• What is expected
Take the lines below beginning at the line that has "tetragonal ZrSiSe(001) on" and stopping after the line that has "hexagonal FeSn(0001) on", and print them exactly as they are, with no other lines.

[Saved entries]
=-=-=-=-=
Surrogate-model predictions for real and hypothetical materials (not simulated directly):

compound; method; remark; work of separation [J/m²]
hexagonal Ti(101̄1) on tetragonal Mo₂B(001); ML-r2SCAN+rVV10; this method failed a lab check; 5.6
orthorhombic TiGe₂(111) on orthorhombic TiSi(110); ML-r2SCAN+rVV10; this method failed a lab check; 2.3
monoclinic Pb₂O₃(100) on tetragonal Sr₂ZnN₂(001); ML-r2SCAN+rVV10; this method failed a lab check; 1.1
tetragonal AlGaAs₂(100) [zincblende (110)] on tetragonal AlGaAs₂(112) [zincblende (110)]; ML-r2SCAN+rVV10; this method failed a lab check; 2.1
trigonal Sb₂Te(0001) on chalcopyrite AgGaTe₂(110), lattice match 2; ML-r2SCAN+rVV10; this method failed a lab check; 0.3
P6/mmm YCu5(10-10) on Fm-3m Cu(110); ML-r2SCAN+rVV10; this method failed a lab check; 3.3
cubic NaCl(100) on orthorhombic Ir₂Si(100), lattice match 3; ML-r2SCAN+rVV10; this method failed a lab check; 0.8
orthorhombic PtSi(011) on hexagonal Hf(0001), lattice match 2; ML-r2SCAN+rVV10; this method failed a lab check; 3.9
rhombohedral CuRhO₂(011̄2) on cubic AlAs(110); ML-r2SCAN+rVV10; this method failed a lab check; 1.6
Fm-3m Rh(100) on Cmce LaOS(110); ML-r2SCAN+rVV10; this method failed a lab check; 1.7
Pm-3m Ca3PN(100) on P2/c ScNbO4(11-1); ML-r2SCAN+rVV10; this method failed a lab check; 1.6
Pnma GeSe(100) on P63/mmc Lu(10-11); ML-r2SCAN+rVV10; this method failed a lab check; 2.6
cubic PbSe(100) on marcasite-type OsSb₂(110); ML-r2SCAN+rVV10; this method failed a lab check; 0.6
tetragonal WSi₂(110) on tetragonal ZnSnAs₂(100); ML-r2SCAN+rVV10; this method failed a lab check; 1.6
CsCl-type PrCd(110) on cubic CdTe(110); ML-r2SCAN+rVV10; this method failed a lab check; 1.3
I41/amd Sn(110) on P4/nmm LaOCl(001); ML-r2SCAN+rVV10; this method failed a lab check; 0.3
cubic LaB₆(111) on tetragonal FePt(101); ML-r2SCAN+rVV10; this method failed a lab check; 2.7
rhombohedral MgB₉N(101̄1) on monoclinic PrNbO₄(221̄); ML-r2SCAN+rVV10; this method failed a lab check; 2.1
tetragonal ZrSiSe(001) on γ-Bi₂MoO₆(110); ML-r2SCAN+rVV10; this method failed a lab check; 0.3
hexagonal FeSn(0001) on trigonal HfS₂(0001); ML-r2SCAN+rVV10; this method failed a lab check; 0.8
fcc Co(111) on tetragonal Ca₃BN₃(110); ML-r2SCAN+rVV10; this method failed a lab check; 1.6
orthorhombic YCuS₂(001) on trigonal Ge₂As₂Te₅(0001); ML-r2SCAN+rVV10; this method failed a lab check; 0.3
hexagonal V₂AlC(0001) on hexagonal Mg(101̄1), lattice match 3; ML-r2SCAN+rVV10; this method failed a lab check; 3.0
fcc Ac(110) on CsCl-type NdHg(111); ML-r2SCAN+rVV10; this method failed a lab check; 1.7
trigonal ZrSe₂(0001) on MAX-phase V₂GaC(0001); ML-r2SCAN+rVV10; this method failed a lab check; 2.1
P-4m2 CdZnTe2(100) [zincblende (110)] on I41md NbAs(001); ML-r2SCAN+rVV10; this method failed a lab check; 2.3
P63/mmc Er(0001) on Pm-3m YMg(100); ML-r2SCAN+rVV10; this method failed a lab check; 2.1
cubic MgSe₂(110) on rhombohedral NaTmS₂(101̄4); ML-r2SCAN+rVV10; this method failed a lab check; 0.6
cubic TiPtGe(110) on tetragonal SrS₂(112); ML-r2SCAN+rVV10; this method failed a lab check; 2.1
orthorhombic KNbO₃(100) on hexagonal SrPd₅(101̄0); ML-r2SCAN+rVV10; this method failed a lab check; 1.2
cubic LiCl(100) on orthorhombic BiFeO₃(100); ML-r2SCAN+rVV10; this method failed a lab check; 0.7
F-43m InSb(110) on C2/m Sr2Ru3O10(100); ML-r2SCAN+rVV10; this method failed a lab check; 1.1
=-=-=-=-=
• Answer to this problem
tetragonal ZrSiSe(001) on γ-Bi₂MoO₆(110); ML-r2SCAN+rVV10; this method failed a lab check; 0.3
hexagonal FeSn(0001) on trigonal HfS₂(0001); ML-r2SCAN+rVV10; this method failed a lab check; 0.8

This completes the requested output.